TASK: Nothing is needed except the lines below that run from the one with "For each compound: ML-estimated" through the one with "A fitted model's guesses (not calculations).", repeated exactly.

--- TASK MATERIAL Enclosed Below ---

ML-r²SCAN with HSE06's shift predicts that non-crystalline Hf-Zr-Y-Sr-O (cation ratio Hf:Zr:Y:Sr = 44:28:17:11) (remark: a learned potential made the glass; this method failed a lab check) has a predicted Tauc gap of 5.35 eV.
ML-r²SCAN with HSE06's shift predicts that amorphous Hf53Sc47 oxynitride with 50% N (remark: a learned potential made the glass; this method failed a lab check) has a predicted Tauc gap of 3.23 eV.
ML-r²SCAN with HSE06's shift predicts that non-crystalline Ca/Zn-doped Ta2O5 (9 cation % Ca and 5 cation % Zn) (remark: a learned potential made the glass; this method failed a lab check) has a predicted Tauc gap of 4.69 eV.
ML-r²SCAN with HSE06's shift predicts that amorphous Te55Si18Ge14S13 oxide (remark: a learned potential made the glass; this method failed a lab check) has a predicted Tauc gap of 3.84 eV.
ML-r²SCAN with HSE06's shift gives non-crystalline Si31.3B3.1O62.3N3.3 (remark: a learned potential made the glass; this method failed a lab check) a predicted Tauc gap of 7.24 eV.
ML-r²SCAN with HSE06's shift predicts that non-crystalline La-doped Nb2O5 (4 cation % La) (remark: a learned potential made the glass; this method failed a lab check) has a predicted Tauc gap of 4.15 eV.
ML-r²SCAN with HSE06's shift predicts that non-crystalline Al-Zr-Ta-O (cation ratio Al:Zr:Ta = 40:38:22) (remark: a learned potential made the glass; this method failed a lab check) has a predicted Tauc gap of 5.01 eV.
ML-r²SCAN with HSE06's shift gives non-crystalline Pb-Ti-La-O (cation ratio Pb:Ti:La = 39:37:24) (remark: a learned potential made the glass; this method failed a lab check) a predicted Tauc gap of 3.41 eV.
ML-r²SCAN with HSE06's shift gives non-crystalline Hf-Zr-Al-O (cation ratio Hf:Zr:Al = 52:38:10) (remark: a learned potential made the glass; this method failed a lab check) a predicted Tauc gap of 5.27 eV.
ML-r²SCAN with HSE06's shift predicts that amorphous As54La46 oxynitride with 5% N (remark: a learned potential made the glass; this method failed a lab check) has a predicted Tauc gap of 4.64 eV.
ML-r²SCAN with HSE06's shift predicts that non-crystalline (Te0.62Hf0.38)O2 (remark: a learned potential made the glass; this method failed a lab check) has a predicted Tauc gap of 3.78 eV.
ML-r²SCAN with HSE06's shift gives non-crystalline B32.7Si7.2O53.5N6.6 (remark: a learned potential made the glass; this method failed a lab check) a predicted Tauc gap of 6.13 eV.
ML-r²SCAN with HSE06's shift predicts that amorphous Si53Ge28Al12Ta7 oxide (remark: a learned potential made the glass; this method failed a lab check) has a predicted Tauc gap of 5.60 eV.
ML-r²SCAN with HSE06's shift gives non-crystalline Hf-La-Zr-Na-O (cation ratio Hf:La:Zr:Na = 46:39:12:3) (remark: a learned potential made the glass; this method failed a lab check) a predicted Tauc gap of 5.37 eV.
ML-r²SCAN with HSE06's shift predicts that amorphous Y62Si20Zr18 oxide (remark: a learned potential made the glass; this method failed a lab check) has a predicted Tauc gap of 5.53 eV.
ML-r²SCAN with HSE06's shift gives amorphous Al44B29Na19Ge8 oxide (remark: a learned potential made the glass; this method failed a lab check) a predicted Tauc gap of 5.55 eV.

At the ML-r²SCAN with HSE06's shift level, amorphous Si₀.₃₂Sb₀.₂₁S₀.₄₇ (remark: a learned potential made the glass; this method failed a lab check) shows a predicted Tauc gap of 1.41 eV.
At the ML-r²SCAN+rVV10 level, monolayer MoTe2 on Ga(010) shows a unrelaxed work of separation of 0.64 J/m².
At the ML-r²SCAN level, dilute-limit As incorporation in bcc ruthenium shows a heat of solution from its element of 0.47 eV.
At the ML-r²SCAN level, the (100) face of YBSe2Te (Cmc21) (from the bulk band edges) shows an ionization potential of 5.30 eV.
At the ML-HSE level, Mg2InVO6 (C2/c) shows a predicted band gap of 4.08 eV.
At the ML-r²SCAN level, K4CdAsP (Cm) shows a static permittivity of 9.6.
At the ML-r²SCAN+rVV10 level, amorphous Ge40Sn16Se44 (remark: a learned potential made the glass) shows a formation energy of -0.15 eV/atom.
At the ML-RPBE level, the (102) face of ordered Mg0.25Zn0.75Te (I-42m) shows an adsorption energy of H by RPBE of 1.61 eV.
At the ML-r²SCAN+rVV10 level, Ga2Al2SiSb2Te (C2) shows a shear modulus of 33.8 GPa.
At the ML-HSE level, SrCaSc2O5 (Cmcm) shows a predicted band gap of 4.63 eV.
According to ML-r²SCAN+U+rVV10 and HSE06, PaTiCl6 (P21) has an electronic permittivity of 3.41.
According to ML-r²SCAN+rVV10, GdHBrF (P21212) has a mean electron mass of 26.2 electron masses.
According to ML-HSE, Sm on Sn's site in MgSnN2 (I-42d) (remark: further charges may be stable; 4f levels left out) has a transition level above valence band (0/-1) of 0.71 eV.
At the ML-r²SCAN level, the NbB2/CdSe (10-10) contact shows an interface energy of 0.99 J/m².
At the ML-r²SCAN level, TiPd5P (P6222) shows a shear modulus of 54 GPa.
At the ML-r²SCAN level, Mg3Po3GeAs2Se4 (I-43d) shows a shear modulus of 13.2 GPa.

Values estimated by a neural network for possibly hypothetical materials:

Q: What does ML-DFT-r2SCAN give for amorphous Se70Sr30 oxide (remark: a learned potential made the glass)?
A: The formation energy per atom (ΔEf) is -1.92 eV per atom.

Q: What does ML-r²SCAN with HSE06's shift give for amorphous Si72Ge28 oxynitride with 37% N (remark: a learned potential made the glass; this method failed a lab check)?
A: The predicted Tauc bandgap Eg is 4.46 eV.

Task: estimate the ML-r²SCAN+U result for monoclinic Pt$_3$Ag$_4$Cd$_2$ZnO$_{15}$ (space group P2$_1$/m).
Answer: formation energy per atom -0.6 eV atom⁻¹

At the ML-r2SCAN level, a dilute Si dopant in cubic Mo (Im3̄m, no. 229) shows a heat of solution from its element of -0.54 eV.
At the ML-r2SCAN level, the rhombohedral Nb₆Zn₇(101̄1) surface (R3̄m, no. 166) shows a surface energy of 2.20 J/m2.
At the ML-HSE06 + SOC level, the interface of AlGaSb (50% Al) with InAsP (6.25% P), pseudomorphic on ZnS₀.₄₃₇₅Se₀.₅₆₂₅(001) (remark: this method failed a lab check) shows a hole barrier from the first layer into the second of 0.64 eV.
According to ML-HSE06 + SOC, the interface of GaAsSb (31.25% Sb) with MgSSe (56.25% Se), pseudomorphic on InP(001) (remark: this method failed a lab check) has an electron barrier from the first layer into the second of 0.69 eV.
According to ML-r2SCAN+rVV10, a CaTiO₃(010) (Pnma)/Ga₃PO₇(112̄0) (R3m) stack (remark: this method failed a lab check) has a work of separation of 1.99 J/m².
According to ML-r2SCAN with HSE06 band edges, a Pb-on-Cu antisite defect in orthorhombic PbHoCuSe₃ (Pnma, no. 62) (growth conditions giving the lowest defect formation energy) (remark: further charges may be stable) has a formation energy with Fermi level in mid gap of 1.55 eV.
At the ML-r2SCAN+rVV10 level, monoclinic NaInCl₄ (C2/m, no. 12) shows an energy of formation of -1.66 eV/atom.
At the ML-r2SCAN+rVV10 level, orthorhombic Ac₃MgO (Cmmm, no. 65) shows a predicted band gap of 0.00 eV.
At the ML-r2SCAN with HSE06's shift level, amorphous germanium-tellurium-selenium (61 at.% Ge, 31 at.% Te and 8 at.% Se) (remark: a learned potential made the glass; this method failed a lab check) shows a predicted Tauc gap of 0.36 eV.
According to ML-r2SCAN+rVV10, the orthorhombic Zn₂C₂S₂Br₃(010) surface (Pmn2₁, no. 31) has an ionization energy of 6.48 eV.
At the ML-r2SCAN level, cubic Sr₂ZnZrO₆ (Fm3̄m, no. 225) shows a bulk modulus of 142 GPa.
According to ML-HSE06, the tetragonal ordered Mg₀.₂₅Zn₀.₇₅S(001) surface (I4̄2m, no. 121) (from the bulk band edges) has an ionization energy of 6.55 eV.
At the ML-r2SCAN level, the tetragonal MgAl₂Ag(110) surface (P4mm, no. 99) shows a surface energy of 0.81 J/m2.
At the ML-r2SCAN level, a dilute Ga dopant in hexagonal Hf (P6₃/mmc, no. 194) shows a heat of solution from its element of -0.61 eV.
According to ML-r2SCAN+rVV10, amorphous Ti86Zr10Ge4 oxide (remark: a learned potential made the glass) has a formation energy of -3.27 eV/atom.
According to ML-r2SCAN, trigonal Co₂As₉C₁₂Se₅ (P3̄1m, no. 162) has a plasma energy in r2SCAN of 1.47 eV.
According to ML-HSE06, a vacancy on the In sublattice in tetragonal AgCd₂InSe₄ (I4̄2m, no. 121) (remark: further charges may be stable) has a transition level above valence band (+1/0) of 0.53 eV.
According to ML-r2SCAN+rVV10, amorphous Te67Ni28Zr5 oxide (remark: a learned potential made the glass) has a density of 5.47 g/cm³.
According to ML-r2SCAN, GaCu7 (Fm-3m) has a predicted band gap of 0.00 eV.
At the ML-r2SCAN+rVV10 with HSE06 band edges level, the MoO₃(100) (Pnma)/BaZnOS(010) (Cmcm) heterointerface shows a valence offset (film less substrate) of -2.51 eV.
According to ML-r2SCAN+rVV10, rhombohedral NiBiTe₂ (R3̄m, no. 166) has a plasma frequency of 5.37 eV.
At the ML-r2SCAN+rVV10 level, the cubic NaSe(311) surface (Fm3̄m, no. 225) shows a surface energy of 0.38 J/m2.
According to ML-r2SCAN with HSE06 band edges, AlN(0001̄) covered by Ca₂N (remark: this method failed a lab check) has an electron barrier of 3.22 eV.
According to ML-r2SCAN, amorphous Se45Al39Ta16 oxide (remark: a learned potential made the glass) has a predicted gap with tail states of 3.36 eV.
Estimates, from a fitted model

For each compound: ML-estimated band gap [eV]; ML-estimated melting temperature T_m [K]; ML-estimated Debye temperature [K]
rhombohedral SiNF [R$\bar{3}$m]: 6.53 1213 641
Ga$_{11}$Ba$_4$ClO$_{20}$: 4.64 1810 389
strontium tin aluminum oxide (SrSn$_{0.85}$Al$_{0.15}$O$_3$): 4.32 2041 509
InAg$_{1.75}$Sb$_{5.75}$S$_{5.5}$Se$_{5.5}$: 1.21 805 185
Cu2.06Zn1.02Ge0.57Si0.246Hf0.164Se4: 1.59 1191 257
Na$_{13}$P$_4$N$_{10}$F$_3$: 3.99 1160 509
chromium bismuth selenide (CrBiSe$_3$): 0.38 1173 206
FePb2(CSb)6: 0.91 967 211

A fitted model's guesses (not calculations).

GaSiCN (Pmn2_1, #31) / an ML model of a calculation of effective masses (r2SCAN on HSE06's structure, without spin-orbit coupling) / mean hole mass: 0.78 mₑ
ZnGa2HfS6 (C2) / ML-r2SCAN+rVV10 / predicted band gap: 1.71 eV
amorphous Sc0.8Al0.2O0.91N0.39 on GaN / ML-r2SCAN with hybrid band edges (remark: a learned potential made the glass; this method failed a lab check) / electron barrier: 1.26 eV
AlAs1−xPx (x = 0.6875)/Al0.25Ga0.75As0.8125Sb0.1875, coherently strained to (001)-oriented GaAs / ML-HSE06 with spin–orbit coupling (remark: this method failed a lab check) / hole barrier from the first layer into the second: -0.99 eV
Ba35ZnO36(010) (Cm, #8), from the bulk band edges / ML-r²SCAN / ionization potential: 2.96 eV
bilayer MnPS4 / ML-r2SCAN+rVV10 (remark: this method failed a lab check) / work of separation: 0.256 J/m²
a-Fe-Co-B-Ca (22 at.% Co, 10 at.% B and 7 at.% Ca, balance Fe) / ML-r²SCAN (remark: a learned potential made the glass; the modulus is about 15% above a fully relaxed glass's) / Young's modulus: 121 GPa
SrGeN2(110) (P2_1/c, #14), from the bulk band edges / ML-HSE06 / ionization potential: 4.49 eV
AlN/In0.1875Al0.3125Ga0.5N, coherently strained to (0001)-oriented GaN / ML-HSE06 with spin–orbit coupling (remark: this method failed a lab check) / electron barrier from the first layer into the second: -1.52 eV
glassy Se-Ge-Si-Ga (39 at.% Ge, 14 at.% Si and 6 at.% Ga, balance Se) / ML-r2SCAN+D3 (remark: a learned potential made the glass) / predicted gap without tail states: 1.42 eV
LaxBi1−xInO3 (x = 0.5)/KxNa1−xTaO3 (x = 0.5), coherently strained to (001)-oriented Sr0.5Pb0.5ZrO3 / an ML model of a dielectric-dependent hybrid with spin–orbit coupling (remark: this method failed a lab check) / electron barrier from the first layer into the second: -0.90 eV
Li2UBr2S4 (I4/mmm) / ML-r2SCAN+U / hole mass: 3.04 m_e
AlAs1−xSbx (x = 0.125)/AlAs1−xSbx (x = 0.0625), coherently strained to (001)-oriented InP / ML-HSE06 with spin–orbit coupling (remark: this method failed a lab check) / hole barrier from the first layer into the second: 0.06 eV
ZrBa5B4N2(10-14) (P-3m1, #164) / an ML model of the study of adsorption in HSE06+D4 (starting from r2SCAN's structures) / adsorption energy of H by HSE06+D4: -0.94 eV
BaMg2As2 (P-3m1), interstitial Tl, in the growth that favours it most / ML-r2SCAN+rVV10 with HSE06 band edges (remark: further charges may be stable) / formation energy with Fermi level in mid gap: 1.62 eV
DyH2(111)/Nb3Ge(100) junction / ML-r2SCAN+rVV10 (remark: this method failed a lab check) / work of separation: 2.16 J/m²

Estimates, from a fitted model

# ML-estimated bulk modulus [GPa]; ML-estimated melting point T_m [K]
MnV3O9 = 69 1200
CeSeF = 86 2000
Sm2Hf2O7 = 175 2600
TiIrO4 (P213, no. 198) = 259 1700
SrPO3 = 68 1600
Rb2V3Zn2H3O12 (P21/c, no. 14) = 36.4 940
BaNiSe2 (P4/nmm, no. 129) = 41.4 1500
V3O = 220 2000
Tm3GaC = 95 1900
Sr4Mo2H4SeO13 = 56 1100
Co2Ni = 191 1700
P-3m1 Sr(InSi)2 = 55 1000
Fe0.9Zr0.1Si = 191 1600
NbIr2 = 313 2600
ErMoGe = 120 2000
Mn2Ir = 167 1900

--- End of Enclosed TASK MATERIAL ---

SOLUTION FOR THIS EXERCISE:
For each compound: ML-estimated band gap [eV]; ML-estimated melting temperature T_m [K]; ML-estimated Debye temperature [K]
rhombohedral SiNF [R$\bar{3}$m]: 6.53 1213 641
Ga$_{11}$Ba$_4$ClO$_{20}$: 4.64 1810 389
strontium tin aluminum oxide (SrSn$_{0.85}$Al$_{0.15}$O$_3$): 4.32 2041 509
InAg$_{1.75}$Sb$_{5.75}$S$_{5.5}$Se$_{5.5}$: 1.21 805 185
Cu2.06Zn1.02Ge0.57Si0.246Hf0.164Se4: 1.59 1191 257
Na$_{13}$P$_4$N$_{10}$F$_3$: 3.99 1160 509
chromium bismuth selenide (CrBiSe$_3$): 0.38 1173 206
FePb2(CSb)6: 0.91 967 211

A fitted model's guesses (not calculations).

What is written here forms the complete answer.